→ Your objective
Word for word, please restate the lines from the beginning of the data through the line in which "thermochemical threshold energy at 0 K: 1.63" appears.

Stored data entries:
DFT results

## the gas-phase dissociative electron attachment e⁻ + InCl2(AsH3) → InCl(AsH3)⁻ + Cl
PBE0-D3(BJ)//ωB97X-D3(BJ) results
remark: not checked against measurements
thermochemical threshold energy at 0 K: 1.63 eV

## gas-phase dissociation BMeBr2⁻ → BBr2⁻ + CH3
ωB97M-V//ωB97X-D3(BJ) results
remark: not checked against measurements
dissociation energy at 0 K: 3.15 eV

## 4H-SiC (P6$_{3}$mc), vacancy-assisted diffusion of substitutional aluminum on silicon sites, path: the lowest for long-range travel within one plane, charge -1
PBEsol results
remark: a rival form or path lies close; the pair may not be bound; not checked against measurements
migration volume (positive if pressure raises the barrier): 10.2 Å³

## SiMe4 adsorbed on bare monoclinic ZrO2(-111), molecular adsorbate, areal density 0.75 nm⁻²
r²SCAN+rVV10 results
net Bader charge on the adsorbate: 0.02 e
vacuum level shift on adsorption: -0.43 eV

## diamond cubic Si (Fd-3m), Ir on Si's site, charge 0, spin 1/2, about C3v symmetry, nucleus: Si with 4 Si at 2.35 to 2.36 Å, 5.86 Å from the atom with the most spin, mean of 3 alike
PBEsol on HSE06 geometries results
remark: the isotropic part lacks core polarization
isotropic ²⁹Si hyperfine coupling a: -19.8 MHz
axial ²⁹Si hyperfine coupling b (A∥ = a + 2b): -2.98 MHz

## gas-phase F⁻ elimination from BF$_{3}$(OH$_{2}$)⁻ (a complex of weakly interacting fragments) to form BF$_{2}$(OH$_{2}$)
ωB97M-V//ωB97X-D3(BJ) results
remark: not checked against measurements
dissociation energy at 0 K: 4.17 eV

## amorphous In-Ga-Zn oxide (In:Ga:Zn = 1:1:2), O atom (bonded to 1 In, 1 Ga and 1 Zn at 1.91 to 2.17 Å), defect-free, quenched sample 4
r²SCAN results
remark: such values missed their lab check; a learned potential made the glass; the sign means little, as η is near 1
quadrupole coupling C_Q of ¹⁷O: -2.14 MHz
field-gradient asymmetry η: 0.90

## gas-phase electron-impact dissociative ionization e + ZrH$_{2}$F$_{2}$ → ZrH$_{2}$F⁺ + F + 2e
ωB97M-V//ωB97X-D3(BJ) results
remark: not checked against measurements
thermochemical threshold energy at 0 K: 14.41 eV

## non-crystalline Al$_{2}$O$_{3}$ with 7.2 surface OH groups per square nanometer, reaction O-H* + HfCpCl3 → O-Hf(C5H5)Cl2* + HCl (HfCpCl3 = trichloro(cyclopentadienyl)hafnium), cell footprint 1.11 nm²
HSE06-D3(BJ)//r²SCAN+rVV10 results
remark: not checked against measurements; one patch of a glass that a learned potential made; other bonds change too; the slab has a lower form
reaction energy (from the separated reactants to the adsorbed products): -1.33 eV
reaction energy (from the separated reactants to the separated products): -0.81 eV
desorption energy of the gaseous product: 0.52 eV

## amorphous In-Ga-O with In:Ga = 2:1, In atom (neighbours O at 2.06, 2.08, 2.15, 2.21, 2.25 and 2.57 Å; nearest metal In at 3.11 Å; 5.37 Å from the defect) at an O vacancy (charge +1; the missing O was bonded to 3 In and 1 Ga; nearest metals In at 1.9 Å, In at 2.1 Å, Ga at 2.2 Å, In at 2.7 Å and Ga at 3.3 Å)
HSE06 on r²SCAN geometries results
remark: not checked against measurements; a learned potential made the glass; this method's Ga and In couplings were 30 to 70% too small in two measured radicals; the isotropic part lacks core polarization; this form is never the stable one in HSE06
isotropic ¹¹⁵In hyperfine coupling: 46.7 MHz
principal ¹¹⁵In hyperfine value (smallest in size): 44.6 MHz
principal ¹¹⁵In hyperfine value (middle in size): 44.9 MHz
principal ¹¹⁵In hyperfine value (largest in size): 50.5 MHz

## greenockite (CdS), hafnium-for-cadmium substitution
HSE06 + a hydrogenic model with r²SCAN's band mass results
remark: spin-orbit coupling matters here, and is left out; not converged with the cell's size; less sure for a partly filled d or f shell
transition level above valence band (+2/+1): 2.11 eV
transition level below conduction band (+2/+1): 0.12 eV
transition level above valence band (+1/0): 2.20 eV
transition level below conduction band (+1/0): 0.03 eV

## BN (F-43m), P on B's site, charge +1, 1 unpaired electron
HSE06 results
on-site force constant of P (softest direction): 33.4 eV/Å²
on-site force constant of P (intermediate direction): 56.7 eV/Å²
on-site force constant of P (stiffest direction): 56.7 eV/Å²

→ Result of the exercise
DFT results

## the gas-phase dissociative electron attachment e⁻ + InCl2(AsH3) → InCl(AsH3)⁻ + Cl
PBE0-D3(BJ)//ωB97X-D3(BJ) results
remark: not checked against measurements
thermochemical threshold energy at 0 K: 1.63 eV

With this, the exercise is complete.